*What you will do:* Search the data for "free" and copy every matching line.

(Data excerpts)
Relaxed structures from a DFT study of BuPO3H2 adsorbed on hydroxylated anatase TiO2(001), with 4.7 terminal OH per nm²

They can include metastable forms and reference structures, such as a clean host or a free molecule. Learned potentials proposed many of the starting structures, and made any amorphous part.

A slab (C4H23O81PTi36), relaxed in r2SCAN+rVV10 with the first 63 atoms held:
145
Lattice="11.3252 0 0 0 11.3252 0 0 0 36" pbc="T T F"
H 8.209 0.358 5
H 1.219 0.565 5.51
H 5.074 3.08 5.616
O 7.602 0.597 5.709
H 11.316 2.146 5.725
O 0.296 0.587 5.818
O 3.492 0.589 5.821
H 3.692 1.567 5.768
H 7.426 2.144 5.76
O 11.254 3.138 5.788
O 4.137 3.077 5.883
O 7.269 3.125 5.881
O 0.017 5.879 6.621
O 3.733 5.895 6.627
O 7.56 5.909 6.598
O 11.28 9.149 6.622
O 3.805 9.166 6.598
O 7.571 9.197 6.658
Ti 11.31 4.165 7.205
Ti 3.755 10.856 7.22
Ti 7.536 10.867 7.233
Ti 3.772 4.221 7.28
Ti 7.527 4.213 7.252
Ti 11.322 10.812 7.269
Ti -0.001 7.499 7.414
Ti 3.772 7.538 7.405
Ti 7.549 7.511 7.417
O 9.453 11.131 7.65
O 5.666 11.151 7.643
O 1.909 3.917 7.657
O 9.411 4.004 7.693
O 5.644 4.198 7.778
O 5.663 7.532 7.775
O 9.434 7.519 7.785
O 1.884 7.566 7.78
O 1.871 10.9 7.752
O 3.765 3.738 9.233
O 7.541 3.722 9.218
O 11.323 3.737 9.187
O 7.551 11.246 9.197
O 11.315 11.25 9.237
O 3.781 11.277 9.204
O 3.774 7.502 9.328
O 7.546 7.479 9.333
O 11.324 7.494 9.337
Ti 1.874 3.714 9.639
Ti 9.431 3.734 9.633
Ti 5.655 11.305 9.639
Ti 9.438 11.298 9.65
Ti 5.659 3.75 9.663
Ti 1.887 7.501 9.727
Ti 5.658 7.518 9.728
Ti 9.437 7.51 9.728
Ti 1.89 11.271 9.658
O 1.877 1.839 10.058
O 5.665 1.846 10.059
O 9.434 1.844 10.06
O 1.883 5.615 10.093
O 5.657 5.631 10.125
O 9.435 5.617 10.103
O 1.894 9.389 10.119
O 5.66 9.404 10.093
O 9.427 9.398 10.096
O 1.945 3.713 11.648
O 9.376 3.723 11.649
O 1.919 11.288 11.638
O 5.659 11.287 11.63
O 9.404 11.299 11.63
O 5.667 3.735 11.695
O 1.843 7.496 11.715
O 5.66 7.534 11.674
O 9.486 7.507 11.708
Ti 9.385 1.863 12.045
Ti 5.647 9.419 12.037
Ti 9.499 9.411 12.048
Ti 1.95 1.829 12.063
Ti 5.659 1.858 12.074
Ti 1.874 5.566 12.112
Ti 5.67 5.628 12.108
Ti 9.463 5.587 12.122
Ti 1.822 9.395 12.065
O 11.308 1.839 12.42
O 7.555 9.39 12.434
O 11.32 9.514 12.446
O 3.803 1.793 12.495
O 7.535 1.77 12.487
O 0.013 5.505 12.51
O 3.774 5.671 12.525
O 7.553 5.654 12.534
O 3.756 9.405 12.451
O 1.913 1.737 13.995
O 5.663 5.982 14.028
O 5.663 9.389 14.005
O 1.853 9.52 14.037
O 9.451 9.488 14.011
O 5.676 1.716 14.051
O 9.391 1.896 14.052
O 1.93 5.564 14.136
O 9.426 5.632 14.088
Ti 11.306 1.724 14.3
Ti 3.744 9.433 14.34
Ti 7.551 9.421 14.307
Ti 3.779 1.454 14.513
Ti 7.546 1.465 14.475
Ti 0.001 5.883 14.544
Ti 7.558 6.046 14.501
Ti 3.759 6.067 14.478
O 0.048 7.583 14.498
Ti 11.308 9.541 14.525
O 11.31 0.046 14.892
O 7.547 11.113 15.041
O 3.681 7.753 15.071
O 7.665 7.763 15.128
O 3.807 11.089 15.117
O 0.18 3.388 15.223
H 1.102 3.475 15.509
O 3.747 2.474 15.961
O 7.452 2.462 16.049
H 3.851 3.468 16.02
H 7.475 4.048 16.037
O 4.126 5.007 15.962
O 7.362 5.037 15.951
H 5.058 5.073 16.229
O 11.067 9.274 16.416
O 11.19 5.735 16.452
H 6.687 2.245 16.598
H 8.473 8.126 16.579
H 10.994 4.833 16.735
H 10.019 0.157 17.31
H 11.052 6.696 17.45
O 8.785 8.65 17.36
P 10.32 8.78 17.645
H 0.514 1.811 17.743
O 10.909 7.467 18.18
C 9.788 0.028 18.373
H 8.702 11.257 18.442
C 0.38 1.646 18.816
H 9.607 2.102 18.849
C 10.428 10.049 18.882
H 1.085 0.869 19.116
C 10.261 1.27 19.126
H 0.172 10.177 19.073
H 0.67 2.562 19.334
H 9.966 9.703 19.809
H 10.133 1.122 20.204

A slab (C4H23O81PTi36), relaxed in r2SCAN+rVV10 with the first 63 atoms held:
145
Lattice="11.3252 0 0 0 11.3252 0 0 0 36" pbc="T T F"
H 8.209 0.358 5
H 1.219 0.565 5.51
H 5.074 3.08 5.616
O 7.602 0.597 5.709
H 11.316 2.146 5.725
O 0.296 0.587 5.818
O 3.492 0.589 5.821
H 3.692 1.567 5.768
H 7.426 2.144 5.76
O 11.254 3.138 5.788
O 4.137 3.077 5.883
O 7.269 3.125 5.881
O 0.017 5.879 6.621
O 3.733 5.895 6.627
O 7.56 5.909 6.598
O 11.28 9.149 6.622
O 3.805 9.166 6.598
O 7.571 9.197 6.658
Ti 11.31 4.165 7.205
Ti 3.755 10.856 7.22
Ti 7.536 10.867 7.233
Ti 3.772 4.221 7.28
Ti 7.527 4.213 7.252
Ti 11.322 10.812 7.269
Ti -0.001 7.499 7.414
Ti 3.772 7.538 7.405
Ti 7.549 7.511 7.417
O 9.453 11.131 7.65
O 5.666 11.151 7.643
O 1.909 3.917 7.657
O 9.411 4.004 7.693
O 5.644 4.198 7.778
O 5.663 7.532 7.775
O 9.434 7.519 7.785
O 1.884 7.566 7.78
O 1.871 10.9 7.752
O 3.765 3.738 9.233
O 7.541 3.722 9.218
O 11.323 3.737 9.187
O 7.551 11.246 9.197
O 11.315 11.25 9.237
O 3.781 11.277 9.204
O 3.774 7.502 9.328
O 7.546 7.479 9.333
O 11.324 7.494 9.337
Ti 1.874 3.714 9.639
Ti 9.431 3.734 9.633
Ti 5.655 11.305 9.639
Ti 9.438 11.298 9.65
Ti 5.659 3.75 9.663
Ti 1.887 7.501 9.727
Ti 5.658 7.518 9.728
Ti 9.437 7.51 9.728
Ti 1.89 11.271 9.658
O 1.877 1.839 10.058
O 5.665 1.846 10.059
O 9.434 1.844 10.06
O 1.883 5.615 10.093
O 5.657 5.631 10.125
O 9.435 5.617 10.103
O 1.894 9.389 10.119
O 5.66 9.404 10.093
O 9.427 9.398 10.096
O 1.943 3.718 11.641
O 1.911 11.299 11.648
O 5.642 11.28 11.615
O 9.403 11.3 11.629
O 5.658 3.729 11.693
O 9.372 3.721 11.657
O 1.845 7.506 11.709
O 5.664 7.527 11.692
O 9.47 7.51 11.706
Ti 5.647 9.41 12.038
Ti 5.644 1.839 12.058
Ti 1.941 1.852 12.054
Ti 9.366 1.859 12.055
Ti 1.876 5.586 12.108
Ti 5.671 5.607 12.118
Ti 9.461 5.59 12.126
Ti 1.814 9.403 12.063
Ti 9.491 9.411 12.05
O 11.315 1.838 12.433
O 3.752 9.415 12.45
O 7.549 9.409 12.44
O 11.314 9.516 12.442
O 3.778 1.801 12.501
O 7.521 1.776 12.464
O 0.009 5.523 12.479
O 3.791 5.686 12.521
O 7.543 5.665 12.56
O 5.664 1.568 13.988
O 9.36 1.831 14.045
O 5.654 9.403 14.008
O 1.847 9.501 14.035
O 9.447 9.479 14.014
O 1.912 1.889 14.054
O 1.918 5.619 14.068
O 9.45 5.641 14.083
O 5.652 5.771 14.117
Ti 0.027 1.754 14.296
Ti 3.739 9.44 14.332
Ti 7.548 9.411 14.319
Ti 7.534 1.421 14.456
Ti 3.792 1.468 14.513
Ti 0.036 5.891 14.525
Ti 7.575 6.008 14.539
Ti 3.785 6.051 14.489
O 0.018 7.595 14.508
Ti 11.303 9.55 14.524
O 11.313 0.065 14.861
O 3.698 7.74 15.042
O 11.139 3.479 15.15
O 7.641 7.739 15.118
O 3.75 11.101 15.108
O 7.56 11.077 15.081
H 10.194 3.577 15.339
O 4.029 2.494 15.944
O 7.227 2.484 15.946
H 3.921 3.488 16.032
O 7.611 5.035 16.011
H 7.508 4.048 16.081
O 3.71 5.041 16.054
H 6.292 2.457 16.221
O 11.11 9.305 16.427
O 0.154 5.767 16.458
H 2.912 5.207 16.574
H 8.502 8.095 16.557
H 0.1 4.854 16.764
O 8.813 8.642 17.321
H 11.183 6.708 17.416
H 10.781 0.29 17.515
P 10.343 8.775 17.631
H 9.076 0.035 17.819
H 10.667 2.748 17.948
H 8.919 2.582 18.12
O 10.935 7.46 18.15
C 10.057 0.071 18.305
C 9.865 2.553 18.666
C 10.389 10.021 18.901
C 10.073 1.197 19.331
H 0.069 10.013 19.33
H 9.86 3.366 19.394
H 9.688 9.737 19.69
H 11.028 1.189 19.867
H 9.295 1.025 20.081

A slab (C4H23O81PTi36), relaxed in r2SCAN+rVV10 with the first 63 atoms held:
145
Lattice="11.3252 0 0 0 11.3252 0 0 0 36" pbc="T T F"
H 8.209 0.358 5
H 1.219 0.565 5.51
H 5.074 3.08 5.616
O 7.602 0.597 5.709
H 11.316 2.146 5.725
O 0.296 0.587 5.818
O 3.492 0.589 5.821
H 3.692 1.567 5.768
H 7.426 2.144 5.76
O 11.254 3.138 5.788
O 4.137 3.077 5.883
O 7.269 3.125 5.881
O 0.017 5.879 6.621
O 3.733 5.895 6.627
O 7.56 5.909 6.598
O 11.28 9.149 6.622
O 3.805 9.166 6.598
O 7.571 9.197 6.658
Ti 11.31 4.165 7.205
Ti 3.755 10.856 7.22
Ti 7.536 10.867 7.233
Ti 3.772 4.221 7.28
Ti 7.527 4.213 7.252
Ti 11.322 10.812 7.269
Ti -0.001 7.499 7.414
Ti 3.772 7.538 7.405
Ti 7.549 7.511 7.417
O 9.453 11.131 7.65
O 5.666 11.151 7.643
O 1.909 3.917 7.657
O 9.411 4.004 7.693
O 5.644 4.198 7.778
O 5.663 7.532 7.775
O 9.434 7.519 7.785
O 1.884 7.566 7.78
O 1.871 10.9 7.752
O 3.765 3.738 9.233
O 7.541 3.722 9.218
O 11.323 3.737 9.187
O 7.551 11.246 9.197
O 11.315 11.25 9.237
O 3.781 11.277 9.204
O 3.774 7.502 9.328
O 7.546 7.479 9.333
O 11.324 7.494 9.337
Ti 1.874 3.714 9.639
Ti 9.431 3.734 9.633
Ti 5.655 11.305 9.639
Ti 9.438 11.298 9.65
Ti 5.659 3.75 9.663
Ti 1.887 7.501 9.727
Ti 5.658 7.518 9.728
Ti 9.437 7.51 9.728
Ti 1.89 11.271 9.658
O 1.877 1.839 10.058
O 5.665 1.846 10.059
O 9.434 1.844 10.06
O 1.883 5.615 10.093
O 5.657 5.631 10.125
O 9.435 5.617 10.103
O 1.894 9.389 10.119
O 5.66 9.404 10.093
O 9.427 9.398 10.096
O 9.484 3.725 11.65
O 1.883 11.276 11.647
O 5.635 11.296 11.62
O 9.456 11.298 11.631
O 1.87 3.727 11.675
O 5.595 3.724 11.669
O 1.887 7.514 11.676
O 5.696 7.518 11.714
O 9.388 7.507 11.706
Ti 9.479 1.865 12.043
Ti 1.901 9.405 12.048
Ti 9.371 9.411 12.05
Ti 5.59 1.838 12.061
Ti 1.879 1.85 12.069
Ti 1.87 5.615 12.101
Ti 5.664 5.584 12.119
Ti 9.405 5.59 12.122
Ti 5.729 9.412 12.063
O 7.556 1.842 12.416
O 11.317 9.383 12.439
O 0.001 1.773 12.482
O 3.737 1.793 12.486
O 7.527 5.527 12.519
O 11.313 5.648 12.531
O 3.767 5.672 12.527
O 3.793 9.414 12.455
O 7.553 9.502 12.457
O 1.862 1.688 14.035
O 5.623 1.736 13.991
O 1.876 5.952 14.025
O 1.886 9.379 14.016
O 5.698 9.513 14.036
O 9.421 9.48 14.011
O 9.473 1.889 14.053
O 5.609 5.575 14.146
O 9.439 5.639 14.087
Ti 7.558 1.72 14.292
Ti 0.002 9.414 14.312
Ti 3.814 9.434 14.343
Ti 3.757 1.45 14.501
Ti 11.318 1.456 14.469
Ti 7.539 5.881 14.549
Ti 11.308 6.043 14.503
Ti 3.779 6.067 14.483
Ti 7.582 9.534 14.547
O 7.49 7.588 14.576
O 7.54 0.039 14.872
O 11.316 11.105 15.044
O 3.856 7.75 15.072
O 11.203 7.758 15.133
O 3.744 11.088 15.124
O 7.351 3.386 15.2
H 6.425 3.481 15.467
O 3.752 2.49 15.931
O 0.128 2.469 16.026
H 3.661 3.487 16.001
H 0.068 4.053 16.037
O 0.162 5.044 15.96
O 3.424 5.021 15.982
H 2.499 5.103 16.268
O 7.672 5.674 16.442
H 0.924 2.275 16.539
O 7.912 9.356 16.454
H 10.384 8.038 16.611
H 7.873 4.772 16.719
H 7.549 0.352 17.326
H 7.736 6.657 17.407
O 10.078 8.465 17.45
P 8.549 8.72 17.682
H 5.122 0.662 17.775
H 5.919 2.227 17.752
O 7.816 7.445 18.122
C 7.214 0.582 18.341
C 5.863 1.279 18.289
H 7.967 1.249 18.777
H 6.341 9.993 18.824
H 9.344 10.516 18.985
C 8.494 9.835 19.072
C 7.175 10.619 19.158
H 5.485 1.491 19.292
H 8.663 9.215 19.956
H 6.974 10.858 20.206

A slab (C4H23O81PTi36), relaxed in r2SCAN+rVV10 with the first 63 atoms held:
145
Lattice="11.3252 0 0 0 11.3252 0 0 0 36" pbc="T T F"
H 8.209 0.358 5
H 1.219 0.565 5.51
H 5.074 3.08 5.616
O 7.602 0.597 5.709
H 11.316 2.146 5.725
O 0.296 0.587 5.818
O 3.492 0.589 5.821
H 3.692 1.567 5.768
H 7.426 2.144 5.76
O 11.254 3.138 5.788
O 4.137 3.077 5.883
O 7.269 3.125 5.881
O 0.017 5.879 6.621
O 3.733 5.895 6.627
O 7.56 5.909 6.598
O 11.28 9.149 6.622
O 3.805 9.166 6.598
O 7.571 9.197 6.658
Ti 11.31 4.165 7.205
Ti 3.755 10.856 7.22
Ti 7.536 10.867 7.233
Ti 3.772 4.221 7.28
Ti 7.527 4.213 7.252
Ti 11.322 10.812 7.269
Ti -0.001 7.499 7.414
Ti 3.772 7.538 7.405
Ti 7.549 7.511 7.417
O 9.453 11.131 7.65
O 5.666 11.151 7.643
O 1.909 3.917 7.657
O 9.411 4.004 7.693
O 5.644 4.198 7.778
O 5.663 7.532 7.775
O 9.434 7.519 7.785
O 1.884 7.566 7.78
O 1.871 10.9 7.752
O 3.765 3.738 9.233
O 7.541 3.722 9.218
O 11.323 3.737 9.187
O 7.551 11.246 9.197
O 11.315 11.25 9.237
O 3.781 11.277 9.204
O 3.774 7.502 9.328
O 7.546 7.479 9.333
O 11.324 7.494 9.337
Ti 1.874 3.714 9.639
Ti 9.431 3.734 9.633
Ti 5.655 11.305 9.639
Ti 9.438 11.298 9.65
Ti 5.659 3.75 9.663
Ti 1.887 7.501 9.727
Ti 5.658 7.518 9.728
Ti 9.437 7.51 9.728
Ti 1.89 11.271 9.658
O 1.877 1.839 10.058
O 5.665 1.846 10.059
O 9.434 1.844 10.06
O 1.883 5.615 10.093
O 5.657 5.631 10.125
O 9.435 5.617 10.103
O 1.894 9.389 10.119
O 5.66 9.404 10.093
O 9.427 9.398 10.096
O 1.89 11.289 11.647
O 5.658 11.296 11.623
O 9.434 11.29 11.626
O 1.878 3.725 11.674
O 5.667 3.731 11.691
O 9.427 3.728 11.683
O 1.882 7.509 11.68
O 5.658 7.521 11.694
O 9.432 7.508 11.69
Ti 1.886 9.41 12.039
Ti 5.657 9.418 12.03
Ti 9.432 9.409 12.027
Ti 1.893 1.849 12.103
Ti 5.663 1.844 12.1
Ti 9.436 1.847 12.097
Ti 1.882 5.601 12.098
Ti 5.654 5.597 12.115
Ti 9.429 5.588 12.121
O 3.771 9.432 12.432
O 7.546 9.427 12.425
O 11.321 9.421 12.429
O 3.777 1.85 12.541
O 7.554 1.838 12.522
O 11.323 1.837 12.523
O 3.772 5.633 12.525
O 11.315 5.625 12.546
O 7.539 5.643 12.572
O 5.68 1.546 14.032
O 9.438 1.54 14.039
O 1.877 1.592 14.046
O 1.889 5.927 14.024
O 1.88 9.381 13.992
O 5.663 9.408 13.98
O 9.433 9.382 13.976
O 5.63 5.79 14.101
O 9.439 5.796 14.096
Ti 7.547 9.387 14.343
Ti 11.319 9.392 14.346
Ti 3.772 9.416 14.352
Ti 0.007 1.378 14.492
Ti 3.781 1.405 14.527
Ti 7.546 1.365 14.498
Ti 7.542 6.047 14.54
Ti 0.002 6.07 14.51
Ti 3.772 6.084 14.498
O 7.543 7.734 15.125
O 11.299 7.743 15.136
O 3.784 7.755 15.12
O 7.573 11.014 15.146
O 11.311 11.027 15.137
O 3.764 11.028 15.158
O 3.829 2.458 15.919
O 7.567 2.48 15.912
O 11.303 2.507 15.901
H 0.211 4.013 15.884
H 7.389 4.018 15.92
H 3.796 3.451 16.012
O 0.205 5.021 15.978
O 3.52 5.006 15.975
O 7.483 5.016 16.012
H 2.625 5.057 16.345
H 8.267 2.493 16.632
H 10.601 2.526 16.623
H 10.979 5.067 17.502
H 7.816 5.026 17.612
O 9.45 2.835 17.662
O 10.666 4.94 18.443
O 8.108 4.822 18.546
P 9.432 3.994 18.632
H 10.84 1.816 20.008
C 9.523 3.492 20.336
H 0.343 3.305 20.422
H 8.625 2.901 20.539
C 10.79 2.697 20.655
H 9.459 4.397 20.947
H 0.854 0.579 21.829
C 10.843 2.263 22.116
H 1.674 2.082 22.243
H 9.961 1.654 22.343
C 0.784 1.482 22.44
H 10.778 3.148 22.756
H 0.809 1.179 23.487

The free adsorbate (C4H11O3P), relaxed in r2SCAN+rVV10:
19
C4H11O3P
C 1.212 2.251 0.752
C -0.261 1.862 0.702
C -0.557 0.679 -0.218
C 0.119 -0.616 0.234
P -0.271 -1.998 -0.83
O 0.042 -1.882 -2.26
O 0.471 -3.218 -0.103
O -1.827 -2.236 -0.529
H 1.826 1.464 1.191
H 1.596 2.451 -0.251
H 1.36 3.15 1.351
H -0.848 2.718 0.359
H -0.617 1.632 1.712
H -1.637 0.519 -0.263
H -0.232 0.913 -1.236
H 1.208 -0.524 0.225
H -0.175 -0.883 1.254
H 0.882 -3.796 -0.756
H -2.29 -2.489 -1.335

*Answer box:*
They can include metastable forms and reference structures, such as a clean host or a free molecule. Learned potentials proposed many of the starting structures, and made any amorphous part.
The free adsorbate (C4H11O3P), relaxed in r2SCAN+rVV10:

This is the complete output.